§ **TASK DETAILS**: Every line below that carries the word "calculated" needs to be copied.

§ **EXERCISE INPUTS**:
Machine-learning estimates for materials that may not exist.

an ML model of the study of adsorption in HSE06 (starting from r2SCAN's structures) predicts that the (11-1) surface of Ba7LiMg7AlO16 (P-1) has an E_ad of F using HSE06 of -0.39 eV. ML-r2SCAN meta-GGA predicts that hexagonal ThNi3 (11-22) (P6_3/mmc) has a surface formation energy of 1.62 J/m2. ML-r2SCAN+rVV10 with HSE06 band edges gives the As(0001)/monolayer GaSe contact (remark: this method failed a lab check) an n-type barrier height of 0.97 eV. ML-r2SCAN with HSE06's shift predicts that amorphous Si72Zr17La11 oxynitride with 43% N (remark: a learned potential made the glass; this method failed a lab check) has an estimated optical band gap E_g from the Tauc plot of 3.97 eV. ML-r2SCAN with HSE06's shift predicts that amorphous Si70B19Al11 oxynitride with 30% N (remark: a learned potential made the glass; this method failed a lab check) has an estimated optical band gap E_g from the Tauc plot of 5.58 eV. ML-r2SCAN+rVV10 gives monoclinic Ge8IrO2 (110) (C2/m) a work function φ of 4.81 eV. ML-HSE06 hybrid DFT gives amorphous SiAlTiOx (Si:Al:Ti = 45:44:11) (remark: a learned potential made the glass) an estimated E_g including tail states of 4.47 eV. ML-r2SCAN and r2SCAN+rVV10 predicts that trigonal BaMgZnSi3P6 (P3m1) has a static relative permittivity of 13.9. ML-r2SCAN meta-GGA predicts that cubic TaNb15Co16Ge12Si4 (I-43m) has a bulk modulus B_0 of 203 GPa. ML-r2SCAN meta-GGA predicts that trigonal HfZr2C3 (11-20) (P-3m1) has a surface formation energy of 2.48 J/m2. an ML model of a dielectric-dependent hybrid with spin–orbit coupling gives the β-(Al0.25Ga0.75)2O3/β-(Al0.75In0.25)2O3 heterojunction, coherently strained to (−201)-oriented β-Al1.25In0.5Ga0.25O3 (remark: this method failed a lab check) a band offset CBM(β-Al1.5In0.5O3) − CBM(β-Al0.5Ga1.5O3) of 0.70 eV. ML-r2SCAN with HSE06's shift predicts that amorphous As–Te–S (4 at.% As, 26 at.% Te and 70 at.% S) (remark: a learned potential made the glass; this method failed a lab check) has an estimated optical band gap E_g from the Tauc plot of 1.17 eV. ML-r2SCAN meta-GGA predicts that orthorhombic Y3Hf2Al7Co2Ag3 (010) (Pmmn) has a work function φ of 3.58 eV. ML-r2SCAN meta-GGA gives the (010) surface of Na3B5O9·H2O (Pca21) (from the bulk band edges) an ionisation energy of 6.46 eV. ML-PBEsol+U predicts that triclinic Fe3Co3Cu3Ni2SeO12 (P1) has a static relative permittivity of 14.6. ML-r2SCAN meta-GGA predicts that monoclinic Y3Zr32Ag21Au8 (Pm) has an estimated energy band gap of 0.00 eV. ML-r2SCAN meta-GGA gives Y3AgSnSe7 (P63) a conduction-band effective mass of 0.60 m_e. ML-HSE06 hybrid DFT predicts that monoclinic NH4ZrF5·H2O (P2_1/c) has an estimated energy band gap of 8.02 eV. ML-r2SCAN meta-GGA predicts that a dilute Ag solute in Ca (Im-3m) has a dissolution energy from the elemental solute of 0.12 eV. ML-r2SCAN with HSE06 band edges gives the CoAl/ZnO(0001) interface (remark: this method failed a lab check) an n-type barrier height of -0.84 eV. ML-HSE06 hybrid DFT predicts that rhombohedral Cs2LiV3F12 (R-3) has an estimated energy band gap of 3.29 eV. ML-r2SCAN+rVV10 gives FeS in bilayer form (remark: this method failed a lab check) a work of separation W_sep of 0.329 J/m2. ML-r2SCAN meta-GGA predicts that tetragonal Mn15Nb6Sb4O5 (P4mm) has a plasma frequency of 2.00 eV. ML-r2SCAN+rVV10 with HSE06 band edges gives P-6m2 WN(0001) on Pm-3m TlBr(110) (remark: this method failed a lab check) an n-type barrier height of -0.01 eV.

Surrogate-model predictions for materials that may not exist.

Bi2SnBa4(103) surface (I-42d) | ML-r2SCAN+rVV10 | surface energy: 0.60 J/m2
amorphous Ni74B19Hf7 | ML-r²SCAN (remark: a learned potential made the glass) | per-atom formation energy: -0.18 eV per atom
amorphous Sb29Te22Se22Ga16As11 | an ML model of a learned potential | volumetric mass density: 5.47 g/cc
MnBi2Cs2S5 (Pnma) | ML-r2SCAN+rVV10 | electron effective mass m*: 0.56 m₀
SnBaLi2Te4 (P-43m) | ML-r2SCAN+rVV10 | directionally averaged lattice thermal conductivity κ_l at 300 K for a monoisotopic composition (Peierls–Boltzmann equation, r2SCAN): 1.22 W m-1 K-1
nickel(II) pyrovanadate (Fdd2), single Ni ↔ V site swap, charge: 0 | ML-r²SCAN | E_f (close antisite pair): 2.58 eV
film of MgI2(0001) [P-3m1] on Zr(0001) [P63/mmc] | ML-r2SCAN+rVV10 (remark: this method failed a lab check) | interfacial work of separation: 0.79 J/m2
LaPt2 on Ge(110) | ML-r2SCAN with HSE06 band edges (remark: this method failed a lab check) | electron Schottky barrier: 0.57 eV
InAlSb (In fraction 0.625)/In0.5Al0.25Ga0.25Sb (substrate: GaSb(001)) | ML-HSE06+SOC (remark: this method failed a lab check) | ΔE_c (In0.5Al0.25Ga0.25Sb relative to In0.625Al0.375Sb): -0.13 eV
Cu2GeS3(010) [Cc]/SiS2(100) [Ibam] heterojunction, fit 4 | ML-r2SCAN+rVV10 with HSE06 band edges | ΔE_v (Cu2GeS3 relative to SiS2): 1.64 eV
amorphous Al2O3-La2O3-P2O5-SiO2 (molar ratio 70.9:18.4:4.9:5.8) | ML-r2SCAN with HSE06's shift (remark: a learned potential made the glass; this method failed a lab check) | estimated Tauc band gap: 6.37 eV
Lu2Ba3O6(010) surface (Cmce) | ML-r²SCAN | IP: 3.91 eV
Formula; Symmetry; System; Functional; Remark; Result
BiInIr2Nb2; #122; (101) surface plane; ML-r2SCAN+rVV10; -; surface energy 2.16 J/m²
Cr2Cd2Fe3O12; F-43m; -; ML-r2SCAN+U; -; bulk elastic modulus 152 GPa
Ni2PdHf4; R-3; -; ML-DFT-r2SCAN; -; heat of formation -0.44 eV per atom
Cu9Ge2Y; #127; (201) surface plane; ML-DFT-r2SCAN; -; surface energy 1.45 J/m²
Sr6Hf2ScAlO13; Cmcm; -; ML-HSEsol; without LO-TO splitting; ω_max(Γ) 844 cm^-1
Br2Ca2O2Zn; #139; calculated at 300 K; ML-r2SCAN+rVV10; -; lattice contribution to thermal conductivity in the isotopically pure limit 3.6 W m⁻¹ K⁻¹
Mo3O23Rb4Sb4Ti; #1; (001) surface plane; ML-DFT-r2SCAN; -; surface energy 0.45 J/m²
Si1−xGex (x = 0.875)/Si1−xSnx (x = 0.03125) on Ge(110); -; -; ML-HSE06+SOC; this method failed a lab check; VBO (first layer relative to the second layer) 0.44 eV
Fe8Ta2Si; C2/m; (51-1) surface; ML-DFT-r2SCAN; -; WF 4.69 eV
La2Li3Ni2O8; #2; -; ML-r2SCAN+U; -; effective mass of holes 1.61 mₑ
amorphous Sb60Si28Ta12 oxynitride with 14% N; -; -; an ML model of a learned potential; -; mass per unit volume 4.80 g/cc
amorphous La58Mo42 oxynitride with 11% N; -; -; ML-r2SCAN+rVV10; a learned potential made the glass; density (d) 6.02 g/cc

Estimates from a network trained on simulations for known or invented materials.

We ran ML-r²SCAN+U on Na3Ni2O5 [P-1] and found that its formation energy is -1.3 eV per atom.

When Si18AsN23 [Pm, No. 6] is calculated with ML-hybrid DFT (HSE06), the formation energy is -1.1 eV per atom.

We ran ML-DFT (r2SCAN) on CuCrHfS4 [P2, No. 3] and found that its formation energy is -1.2 eV per atom.

When Pt2Pd5 [C2/m, No. 12] is calculated with ML-DFT (r2SCAN), the formation energy is 0.0 eV per atom.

Estimates, from a fitted model

# ML-estimated band-gap energy [electron volts]; ML-estimated thermal conductivity κ [W/(m K)]
La0.4Nd0.6N, 1.26, 2.72
Ga4Sb3P, 0.94, 7.9
CsHgSbS3, 2.30, 0.452
RbTl2TeS6, 1.97, 0.53
Cs2PtI2Br4 (Fm-3m), 1.52, 0.471
PCu6BrO5, 2.49, 1.13
Mg0.2Ca0.8Ti2O5 (magnesium calcium titanium oxide), 3.30, 3.32
KAuBr4O12, 2.81, 1.29
KAg5(PS4)2, 2.56, 0.296
V4GeSe2.4S5.6, 0.36, 1.98
Bi2PtO2 (bismuth platinum oxide), 0.55, 3.95
CuGa0.9Cr0.1O2, 2.72, 4.16
Ag2WS4 (silver tungsten sulfide), 2.11, 1.41
In2CoSe4 (indium cobalt selenide), 1.32, 2.17
Rb5Zn4Sn5H4S17N, 2.64, 0.82
K0.002InCu0.88Ag0.098Te2, 0.97, 2.56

ML-r2SCAN meta-GGA gives Ca6La4PdO13 [P31m] an energy separation to the next conduction band of 0.26 eV.

ML-r²SCAN+rVV10 predicts that NaScS₂ [#166] has an energy separation to the next conduction band of 1.92 eV.

ML-r²SCAN+rVV10 gives Ba₉H₁₂BrN₃O₄ [#2] an energy separation to the next conduction band of 0.10 eV.

ML-r²SCAN+rVV10 gives Ca₃SnTe₃Se [#11] an energy separation to the next conduction band of 0.17 eV.

ML-r2SCAN meta-GGA gives FrTaP₂O₈ [#82] an energy separation to the next conduction band of 0.32 eV.

ML-r²SCAN+rVV10 predicts that C₂H₃RbN₁₀O₃ [#14] has an energy separation to the next conduction band of 0.00 eV.

ML-r2SCAN meta-GGA gives RbScF₄ [#36] an energy separation to the next conduction band of 0.03 eV.

ML-r2SCAN meta-GGA gives KTmW₂O₈ [#13] an energy separation to the next conduction band of 0.02 eV.

ML-r²SCAN+rVV10 predicts that RbScZnSe₃ [#63] has an energy separation to the next conduction band of 0.08 eV.

ML-r2SCAN meta-GGA gives LaSnF₅ [#15] an energy separation to the next conduction band of 0.27 eV.

ML-r²SCAN+rVV10 gives Cs₂Li₂ThSe₄ [#12] an energy separation to the next conduction band of 0.66 eV.

ML-r²SCAN+rVV10 predicts that Mg₄P₂ICl [#166] has an energy separation to the next conduction band of 0.52 eV.

ML-r²SCAN+rVV10 gives Se₈H₂₆Br₆O₄S₄Te [#2] an energy separation to the next conduction band of 0.05 eV.

ML-r²SCAN+rVV10 gives Cd₃ZnTe₄ [#156] an energy separation to the next conduction band of 0.80 eV.

ML-r²SCAN+rVV10 gives TlTaOAt₂Cl₂ [#5] an energy separation to the next conduction band of 1.36 eV.

ML-r2SCAN meta-GGA predicts that Rb₂Zn₅P₄ [#63] has an energy separation to the next conduction band of 0.27 eV.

Estimates, from a fitted model

For each compound: ML-estimated mean atomic volume [Å³]; ML-estimated Debye temperature [K]; ML-estimated highest phonon frequency [THz]; ML-estimated modulus of compression [GPa]; ML-estimated formation enthalpy [eV/atom]
Ba2Nb6Ir2O21 [C2/m] is 13.6 389 26.9 129 -2.6
CaTl0.05Zn4.95 intermetallic is 17.9 347 7.15 66 -0.25
K2FeHgC6N6 [Fm-3m, #225] is 18.3 245 62.7 31.8 -0.02
Lu0.16Gd0.84VO4 is 13.6 398 26.6 127 -3.2
Ba1.812H2.618Br0.97Cl0.03 is 22 227 27.3 28.8 -1.2
rubidium monophosphide is 31 187 12.9 18.9 -0.50
K3GaNi2 is 35 149 8.94 14.5 -0.03
S0.97Se0.03 is 26 183 15.1 9.8 -0.02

| formula | space group | method | bulk modulus [GPa] |
|---|---|---|---|
| Cl8H2KU | P-1, #2 | ML-r2SCAN+rVV10 | 11.5 |
| Ti4SiB2N2 | P-6m2 | ML-r2SCAN | 227 |
| La3Na3S8Sn | R-3m, #166 | ML-r2SCAN+rVV10 | 39.2 |
| Y3Cu4P4 | Immm | ML-r2SCAN | 116 |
{"formula": "FeP2O", "sg": "Pmc2_1", "xc": "ML-r2SCAN+rVV10 and PBEsol+U", "refractive index": 3.22}
{"formula": "Ba3La3Mg5Ag3Se6S8", "sg": "Cmcm", "xc": "ML-r2SCAN+rVV10 and r2SCAN", "strongest infrared line [cm-1]": 232}
{"formula": "La2Ag2O2SeS", "sg": "P4mm", "xc": "ML-r2SCAN", "electron density of states mass [m_e]": 0.32}
{"formula": "Ca5PdAg4", "sg": "P4/mmm", "xc": "ML-r2SCAN", "Poisson ratio": 0.314}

Learned estimates of DFT results (not simulated directly):

[ML-r2SCAN+rVV10] SnSb₂Te₄(0001) [R-3m] deposited on Cu₂ZnSnS₄(100) [I-4] (remark: this method failed a lab check): work of separation = 0.2 J/m^2
[ML-r2SCAN+rVV10] SrRuO₃(100) [Pnma] deposited on MgO(100) [Fm-3m] (remark: this method failed a lab check): work of separation = 1.2 J/m^2
[ML-r2SCAN+rVV10] TiN(100) [Fm-3m] deposited on Si(110) [Fd-3m] (remark: this method failed a lab check): work of separation = 1.4 J/m^2
[ML-r2SCAN+rVV10] NbP(001) [I4₁md] deposited on PdSe(001) [P4₂/mbc] (remark: this method failed a lab check): work of separation = 3.3 J/m^2
[ML-r2SCAN+rVV10] YRh₂(111) [Fd-3m] deposited on Rb₂PtC₂(10-10) [P-3m1] (remark: this method failed a lab check): work of separation = 1.3 J/m^2
[ML-r2SCAN+rVV10] In(110) [I4/mmm] deposited on Mo₅Si₃(110) [I4/mcm] (remark: this method failed a lab check): work of separation = 2.5 J/m^2
[ML-r2SCAN+rVV10] Bi₄Si₃O₁₂(100) [I-43d] deposited on Fe₂B(001) [I4/mcm] (remark: this method failed a lab check): work of separation = 1.8 J/m^2
[ML-r2SCAN+rVV10] TaN(11-20) [P-6m2] deposited on PdS₂(001) [Pbca] (remark: this method failed a lab check): work of separation = 2.3 J/m^2
[ML-r2SCAN+rVV10] Mo₃Si(100) [Pm-3n] deposited on Cu₂GeTe₃(010) [Imm2] (remark: this method failed a lab check): work of separation = 2.3 J/m^2
[ML-r2SCAN+rVV10] ZrNi₃(10-11) [P6₃/mmc] deposited on Au(111) [Fm-3m] (remark: this method failed a lab check): work of separation = 3.5 J/m^2
[ML-r2SCAN+rVV10] Fm-3m LiF(100) on Pa-3 RuTe2(111), fit 2 (remark: this method failed a lab check): work of separation = 0.2 J/m^2
[ML-r2SCAN+rVV10] Pbcn FeAl3Si2(001) on P63mc BeO(10-10) (remark: this method failed a lab check): work of separation = 1.0 J/m^2
[ML-r2SCAN+rVV10] Nb(110) [Im-3m] deposited on YCuO₂(10-10) [P6₃/mmc] (remark: this method failed a lab check): work of separation = 2.1 J/m^2
[ML-r2SCAN+rVV10] Al(100) [Fm-3m] deposited on Au(111) [Fm-3m] (remark: this method failed a lab check): work of separation = 2.7 J/m^2
[ML-r2SCAN+rVV10] LiZnN(110) [F-43m] deposited on In(101) [I4/mmm] (remark: this method failed a lab check): work of separation = 1.2 J/m^2
[ML-r2SCAN+rVV10] R-3m SrSn2As2(0001) on R-3m YOF(0001) (remark: this method failed a lab check): work of separation = 0.3 J/m^2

Estimates, from a fitted model

Columns: ML-estimated Young's modulus [GPa]; ML-estimated point of fusion [kelvin]
Fe2.87Ge1.13N0.95 = 213 1255
Fe2Ge7Sb4O22 = 77 1159
Na5LiSm3NbSe10 = 51 1254
cubic HfZrMoTiTaC5 (Fm-3m) = 447 3050
Ti2CSe = 264 2540
Zr0.46V0.54Si = 272 2169
Al6As = 95 908
Cu0.89Ga0.11 (P63/mmc) = 140 1236
GeNbPN = 206 1459
Cs2Ru = 8.6 567
Hf0.51Nb0.49B2 = 558 3391
LiNb(PO4)2 = 78 1193
GeLaSc = 96 1964
Ba0.92Sn8.2Ni4Sb3.8 = 104 1036
Ta0.33Fe0.22Si0.36Al0.09 = 297 2029
PrRu0.158Ni0.632Bi1.98 = 79 1325
Mn2B4Mo = 400 2182
Y0.8Hf0.2 (Fm-3m) = 66 1637
Zr0.95Sn0.05ClO0.43 = 79 1403
MoC = 546 2913
Ta0.6V0.4C = 503 3266
Ni0.9Au0.1 = 204 1599
Mn3Sb2 = 64 1185
Bi0.38Sb1.62As3 = 68 809
TiSn (Im-3m) = 126 1600
SiRu3 = 313 2043
Pt0.82Rh0.18 = 196 1812
ScCoF = 151 1558
ordered MgTe0.25Se0.75 = 41.6 1572
Rb4AlHg2H3O7 = 34.3 805
Fe2.4Mn0.6Ge = 175 1455
PbC = 124 1030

§ **OUTPUT OF THE EXERCISE**:
Br2Ca2O2Zn; #139; calculated at 300 K; ML-r2SCAN+rVV10; -; lattice contribution to thermal conductivity in the isotopically pure limit 3.6 W m⁻¹ K⁻¹
When Si18AsN23 [Pm, No. 6] is calculated with ML-hybrid DFT (HSE06), the formation energy is -1.1 eV per atom.
When Pt2Pd5 [C2/m, No. 12] is calculated with ML-DFT (r2SCAN), the formation energy is 0.0 eV per atom.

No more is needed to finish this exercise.